Work to be completed:
Please repeat the lines below exactly. Begin with the line containing "O 0.556 4.837 30.174" and go on through the line containing "H 5.568 16.592 30.801".
● ● ● ● ● ● ●
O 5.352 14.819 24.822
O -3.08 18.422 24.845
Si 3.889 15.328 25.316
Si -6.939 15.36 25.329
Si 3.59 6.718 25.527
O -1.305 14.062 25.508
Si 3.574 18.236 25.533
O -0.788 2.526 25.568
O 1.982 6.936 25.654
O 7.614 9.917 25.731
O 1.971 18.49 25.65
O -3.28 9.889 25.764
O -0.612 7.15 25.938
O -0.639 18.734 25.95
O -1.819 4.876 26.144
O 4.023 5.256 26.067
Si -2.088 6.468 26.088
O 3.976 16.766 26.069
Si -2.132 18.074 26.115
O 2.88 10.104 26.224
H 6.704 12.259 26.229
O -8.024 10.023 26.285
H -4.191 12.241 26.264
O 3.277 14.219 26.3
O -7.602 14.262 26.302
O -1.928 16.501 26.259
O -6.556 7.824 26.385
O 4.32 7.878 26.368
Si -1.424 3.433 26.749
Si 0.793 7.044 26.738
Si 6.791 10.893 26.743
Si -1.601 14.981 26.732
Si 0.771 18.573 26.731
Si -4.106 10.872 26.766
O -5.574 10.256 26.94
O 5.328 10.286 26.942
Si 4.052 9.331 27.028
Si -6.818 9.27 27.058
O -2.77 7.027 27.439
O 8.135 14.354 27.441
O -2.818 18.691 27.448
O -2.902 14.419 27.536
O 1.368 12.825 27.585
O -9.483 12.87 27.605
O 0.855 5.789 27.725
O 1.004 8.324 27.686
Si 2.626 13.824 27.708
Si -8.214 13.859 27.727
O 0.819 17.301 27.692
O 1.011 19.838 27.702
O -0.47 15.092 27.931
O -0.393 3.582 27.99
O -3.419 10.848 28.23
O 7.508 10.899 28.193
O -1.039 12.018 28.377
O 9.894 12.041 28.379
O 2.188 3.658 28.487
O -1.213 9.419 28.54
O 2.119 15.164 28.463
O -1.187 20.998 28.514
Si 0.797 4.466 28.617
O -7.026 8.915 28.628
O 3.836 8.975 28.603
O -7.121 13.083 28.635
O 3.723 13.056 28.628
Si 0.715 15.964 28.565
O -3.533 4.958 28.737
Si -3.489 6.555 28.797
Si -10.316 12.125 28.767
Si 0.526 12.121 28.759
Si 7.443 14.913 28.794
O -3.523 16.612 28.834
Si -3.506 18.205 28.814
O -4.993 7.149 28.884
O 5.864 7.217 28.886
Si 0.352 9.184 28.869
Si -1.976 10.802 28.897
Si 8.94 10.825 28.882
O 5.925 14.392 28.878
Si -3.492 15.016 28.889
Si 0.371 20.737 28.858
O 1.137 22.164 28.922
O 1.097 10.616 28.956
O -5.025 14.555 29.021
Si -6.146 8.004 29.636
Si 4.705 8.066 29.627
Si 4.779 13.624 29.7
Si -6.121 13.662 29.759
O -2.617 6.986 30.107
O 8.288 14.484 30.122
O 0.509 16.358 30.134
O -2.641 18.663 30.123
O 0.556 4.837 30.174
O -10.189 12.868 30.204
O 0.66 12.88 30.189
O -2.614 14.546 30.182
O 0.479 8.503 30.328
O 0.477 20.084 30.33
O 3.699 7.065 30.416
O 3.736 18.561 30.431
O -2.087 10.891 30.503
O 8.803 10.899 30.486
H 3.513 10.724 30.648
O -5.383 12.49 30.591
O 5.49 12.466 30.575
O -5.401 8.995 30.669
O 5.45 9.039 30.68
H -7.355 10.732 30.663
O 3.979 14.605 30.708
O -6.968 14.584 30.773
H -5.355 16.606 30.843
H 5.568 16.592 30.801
● ● ● ● ● ● ●
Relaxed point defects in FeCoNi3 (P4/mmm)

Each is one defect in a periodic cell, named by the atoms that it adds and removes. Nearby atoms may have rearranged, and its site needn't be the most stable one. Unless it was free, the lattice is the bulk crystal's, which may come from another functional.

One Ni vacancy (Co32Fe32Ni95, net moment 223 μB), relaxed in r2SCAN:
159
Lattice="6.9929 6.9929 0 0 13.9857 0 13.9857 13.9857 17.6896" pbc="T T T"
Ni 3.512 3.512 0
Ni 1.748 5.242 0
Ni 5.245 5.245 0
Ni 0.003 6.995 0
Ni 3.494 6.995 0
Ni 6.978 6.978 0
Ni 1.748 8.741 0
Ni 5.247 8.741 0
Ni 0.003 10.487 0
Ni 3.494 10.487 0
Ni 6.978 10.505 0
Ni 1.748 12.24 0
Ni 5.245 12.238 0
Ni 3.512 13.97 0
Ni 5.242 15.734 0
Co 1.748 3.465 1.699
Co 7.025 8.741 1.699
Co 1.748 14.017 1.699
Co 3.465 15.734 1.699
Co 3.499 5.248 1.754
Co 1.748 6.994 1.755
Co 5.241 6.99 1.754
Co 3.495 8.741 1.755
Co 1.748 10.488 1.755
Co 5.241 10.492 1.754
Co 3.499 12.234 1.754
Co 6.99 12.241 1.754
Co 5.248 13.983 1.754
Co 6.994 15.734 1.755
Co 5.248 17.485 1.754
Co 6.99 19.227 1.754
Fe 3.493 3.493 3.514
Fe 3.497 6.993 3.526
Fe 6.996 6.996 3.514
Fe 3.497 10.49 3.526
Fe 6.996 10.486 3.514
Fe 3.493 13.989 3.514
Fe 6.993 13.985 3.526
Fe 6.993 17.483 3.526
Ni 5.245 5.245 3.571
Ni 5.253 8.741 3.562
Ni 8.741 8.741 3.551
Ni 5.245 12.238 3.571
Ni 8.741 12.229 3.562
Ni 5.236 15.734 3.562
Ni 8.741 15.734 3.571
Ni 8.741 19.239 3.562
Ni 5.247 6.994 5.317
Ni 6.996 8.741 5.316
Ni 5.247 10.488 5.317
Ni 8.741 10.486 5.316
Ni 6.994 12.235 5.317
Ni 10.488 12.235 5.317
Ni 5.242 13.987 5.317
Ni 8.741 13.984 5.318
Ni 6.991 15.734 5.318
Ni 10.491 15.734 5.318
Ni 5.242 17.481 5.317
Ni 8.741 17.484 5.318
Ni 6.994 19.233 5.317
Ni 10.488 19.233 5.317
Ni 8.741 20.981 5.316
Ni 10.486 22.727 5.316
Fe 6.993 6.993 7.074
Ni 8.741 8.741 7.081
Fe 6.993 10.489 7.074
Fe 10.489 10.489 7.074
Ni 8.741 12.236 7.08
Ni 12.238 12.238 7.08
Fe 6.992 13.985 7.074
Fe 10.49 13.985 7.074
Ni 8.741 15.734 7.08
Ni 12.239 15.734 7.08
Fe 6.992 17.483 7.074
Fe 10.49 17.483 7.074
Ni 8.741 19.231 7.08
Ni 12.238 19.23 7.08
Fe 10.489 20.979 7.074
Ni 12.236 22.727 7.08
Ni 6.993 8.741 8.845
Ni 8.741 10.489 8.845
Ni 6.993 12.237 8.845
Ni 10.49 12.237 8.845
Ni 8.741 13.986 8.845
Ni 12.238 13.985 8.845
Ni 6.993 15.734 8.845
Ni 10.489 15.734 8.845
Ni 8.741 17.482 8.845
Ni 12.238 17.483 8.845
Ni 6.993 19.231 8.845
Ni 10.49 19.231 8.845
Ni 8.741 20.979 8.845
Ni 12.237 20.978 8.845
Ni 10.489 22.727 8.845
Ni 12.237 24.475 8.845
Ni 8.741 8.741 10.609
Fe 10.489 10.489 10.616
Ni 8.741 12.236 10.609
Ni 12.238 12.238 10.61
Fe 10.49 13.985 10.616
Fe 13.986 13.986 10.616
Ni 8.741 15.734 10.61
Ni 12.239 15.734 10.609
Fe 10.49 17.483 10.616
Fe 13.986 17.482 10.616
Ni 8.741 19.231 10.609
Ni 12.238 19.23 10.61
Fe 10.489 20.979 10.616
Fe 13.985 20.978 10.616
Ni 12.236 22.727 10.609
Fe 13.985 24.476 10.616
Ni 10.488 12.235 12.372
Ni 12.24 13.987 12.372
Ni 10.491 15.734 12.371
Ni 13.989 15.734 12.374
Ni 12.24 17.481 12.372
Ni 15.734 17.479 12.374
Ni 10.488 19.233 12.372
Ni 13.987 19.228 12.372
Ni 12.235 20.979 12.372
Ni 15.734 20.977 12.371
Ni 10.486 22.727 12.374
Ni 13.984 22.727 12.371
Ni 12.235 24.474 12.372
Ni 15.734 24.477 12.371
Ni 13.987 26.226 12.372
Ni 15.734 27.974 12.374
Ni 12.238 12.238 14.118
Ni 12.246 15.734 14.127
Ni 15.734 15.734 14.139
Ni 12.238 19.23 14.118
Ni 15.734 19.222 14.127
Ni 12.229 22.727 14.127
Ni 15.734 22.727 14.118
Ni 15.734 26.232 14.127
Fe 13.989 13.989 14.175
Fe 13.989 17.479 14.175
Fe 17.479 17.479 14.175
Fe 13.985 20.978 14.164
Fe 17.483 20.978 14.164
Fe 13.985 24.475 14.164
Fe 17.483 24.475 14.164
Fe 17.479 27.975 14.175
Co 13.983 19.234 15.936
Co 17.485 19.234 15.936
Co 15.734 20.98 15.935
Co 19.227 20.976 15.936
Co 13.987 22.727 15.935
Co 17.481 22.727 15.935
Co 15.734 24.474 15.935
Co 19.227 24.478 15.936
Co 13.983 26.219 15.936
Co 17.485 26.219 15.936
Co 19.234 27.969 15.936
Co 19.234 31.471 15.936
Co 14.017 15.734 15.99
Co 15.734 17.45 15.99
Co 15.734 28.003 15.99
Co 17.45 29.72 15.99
● ● ● ● ● ● ●
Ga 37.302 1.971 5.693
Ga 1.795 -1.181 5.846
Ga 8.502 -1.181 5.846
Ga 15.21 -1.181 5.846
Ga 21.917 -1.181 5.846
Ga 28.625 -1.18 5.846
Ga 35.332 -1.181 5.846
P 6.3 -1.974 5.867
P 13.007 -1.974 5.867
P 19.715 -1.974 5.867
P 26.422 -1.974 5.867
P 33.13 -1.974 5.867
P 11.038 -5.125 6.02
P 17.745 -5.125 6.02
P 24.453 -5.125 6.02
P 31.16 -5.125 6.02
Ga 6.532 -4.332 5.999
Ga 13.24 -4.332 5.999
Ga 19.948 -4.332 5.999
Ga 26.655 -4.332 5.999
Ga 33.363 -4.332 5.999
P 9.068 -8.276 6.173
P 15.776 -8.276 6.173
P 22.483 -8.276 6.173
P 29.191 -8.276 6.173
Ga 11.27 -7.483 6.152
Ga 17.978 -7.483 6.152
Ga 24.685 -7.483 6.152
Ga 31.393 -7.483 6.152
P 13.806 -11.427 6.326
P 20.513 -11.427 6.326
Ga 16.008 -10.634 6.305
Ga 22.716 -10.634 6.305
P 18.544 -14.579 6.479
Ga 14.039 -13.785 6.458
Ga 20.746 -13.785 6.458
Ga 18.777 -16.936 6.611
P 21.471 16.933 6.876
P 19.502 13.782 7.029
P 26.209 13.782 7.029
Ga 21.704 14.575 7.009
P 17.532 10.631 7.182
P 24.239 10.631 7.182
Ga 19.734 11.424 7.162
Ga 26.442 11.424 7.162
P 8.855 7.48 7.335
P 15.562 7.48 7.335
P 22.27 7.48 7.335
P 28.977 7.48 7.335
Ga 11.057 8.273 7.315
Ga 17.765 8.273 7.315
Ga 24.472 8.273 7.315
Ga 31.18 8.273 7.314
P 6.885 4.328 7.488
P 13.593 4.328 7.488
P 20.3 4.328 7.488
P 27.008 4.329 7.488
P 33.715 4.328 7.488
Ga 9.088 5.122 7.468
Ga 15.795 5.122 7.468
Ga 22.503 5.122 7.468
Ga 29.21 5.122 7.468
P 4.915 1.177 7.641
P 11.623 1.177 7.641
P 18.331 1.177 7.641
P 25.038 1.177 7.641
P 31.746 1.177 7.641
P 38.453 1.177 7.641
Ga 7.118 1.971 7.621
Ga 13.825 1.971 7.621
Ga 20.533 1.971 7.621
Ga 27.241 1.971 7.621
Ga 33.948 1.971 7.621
● ● ● ● ● ● ●
Response area:
O 0.556 4.837 30.174
O -10.189 12.868 30.204
O 0.66 12.88 30.189
O -2.614 14.546 30.182
O 0.479 8.503 30.328
O 0.477 20.084 30.33
O 3.699 7.065 30.416
O 3.736 18.561 30.431
O -2.087 10.891 30.503
O 8.803 10.899 30.486
H 3.513 10.724 30.648
O -5.383 12.49 30.591
O 5.49 12.466 30.575
O -5.401 8.995 30.669
O 5.45 9.039 30.68
H -7.355 10.732 30.663
O 3.979 14.605 30.708
O -6.968 14.584 30.773
H -5.355 16.606 30.843
H 5.568 16.592 30.801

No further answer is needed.